■ TO DO ■
Find the string "band" in the entries and copy each line that has it.

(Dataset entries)
****
1. Ti5Cu3Pt2 (P3m1): LDA calculated VBM–CBM gap 0.00 eV
2. tetragonal La3NiN3 (P4/mmm): HSE06 calculated VBM–CBM gap 0.00 eV
3. cubic CeGaO3 (Pm-3m): HSE06 (remark: doubtful) calculated VBM–CBM gap 3.58 eV
4. orthorhombic TiNb5Ga2C2 (Amm2): PBEsol calculated VBM–CBM gap 0.00 eV
5. tetragonal CrN (I4/mmm), +2% biaxial strain in the (110) plane: PBEsol calculated VBM–CBM gap 0.00 eV
6. trigonal Fr3RbNa2BiAs (P3m1): PBEsol calculated VBM–CBM gap 0.00 eV
7. monoclinic RuCu4Al5 (C2/m): HSE06 calculated VBM–CBM gap 0.00 eV
8. Na4GaI5 (C2/m): HSE06 calculated VBM–CBM gap 3.86 eV
9. rhombohedral ordered WS1.5Se0.5 (R3m), R3m order with 5% unlike pairs: HSE06+D3(BJ) calculated VBM–CBM gap 1.33 eV
10. orthorhombic ordered Zr0.75Ti0.25Se2 (Cmmm), +1.5% uniaxial strain along [010]: HSE06 calculated VBM–CBM gap 0.51 eV
11. SrIn2SnO6 (R-3), -0.5% biaxial strain in the (0001) plane: HSE06 calculated VBM–CBM gap 3.98 eV
12. rhombohedral BaSiO3 (R-3m), +1.5% biaxial strain in the (0001) plane, other dimensions held: HSE03 calculated VBM–CBM gap 4.68 eV
13. monoclinic MgSnP2O8 (C2/m), -1% biaxial strain in the (010) plane: MS-B86bl calculated VBM–CBM gap 3.55 eV
14. NpAl3 (Pm-3m), +4.5% uniaxial strain along [110]: HSE06 (remark: not the ground state) calculated VBM–CBM gap 0.00 eV
15. monoclinic SrHg2InBi (C2/m), +2% biaxial strain in the (010) plane: PBEsol calculated VBM–CBM gap 0.00 eV
16. tetragonal Y2ZrIr3 (P4/mmm), +1% biaxial strain in the (001) plane: v2-sregTM calculated VBM–CBM gap 0.00 eV
17. Fe3Al (Fm-3m), +1.5% uniaxial strain along [110], other dimensions held: HSEsol calculated VBM–CBM gap 0.00 eV; vs observed: unstrained Fe3Al (Fm-3m): band gap 0 eV (metallic, no gap)
18. MnFeS2 (P-4m2), -1% biaxial strain in the (001) plane: rev-vdW-DF2+SOC (remark: not the ground state) calculated VBM–CBM gap 0.00 eV
19. rhombohedral HfSnPtSe6 (R3), at 3 GPa: r2SCAN+rVV10 calculated VBM–CBM gap 0.60 eV
20. rhombohedral CsReF6 (R-3m): mTASK calculated VBM–CBM gap 0.00 eV
21. monoclinic HfZr2VN4 (C2), no spin: HSE06 calculated VBM–CBM gap 0.00 eV
22. C12H6S6 (C2/c): B3LYP calculated VBM–CBM gap 2.11 eV
23. kesterite CdCu2GeSe4: N12-SX calculated VBM–CBM gap 0.99 eV; vs observed: CdCu2GeSe4 (α, stannite type, I-42m): band gap 1.2 eV
24. monoclinic C20H12N4S4 (C2/c): DD-RSH-CAM calculated VBM–CBM gap 2.50 eV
****
■ TASK ANSWER ■
17. Fe3Al (Fm-3m), +1.5% uniaxial strain along [110], other dimensions held: HSEsol calculated VBM–CBM gap 0.00 eV; vs observed: unstrained Fe3Al (Fm-3m): band gap 0 eV (metallic, no gap)
23. kesterite CdCu2GeSe4: N12-SX calculated VBM–CBM gap 0.99 eV; vs observed: CdCu2GeSe4 (α, stannite type, I-42m): band gap 1.2 eV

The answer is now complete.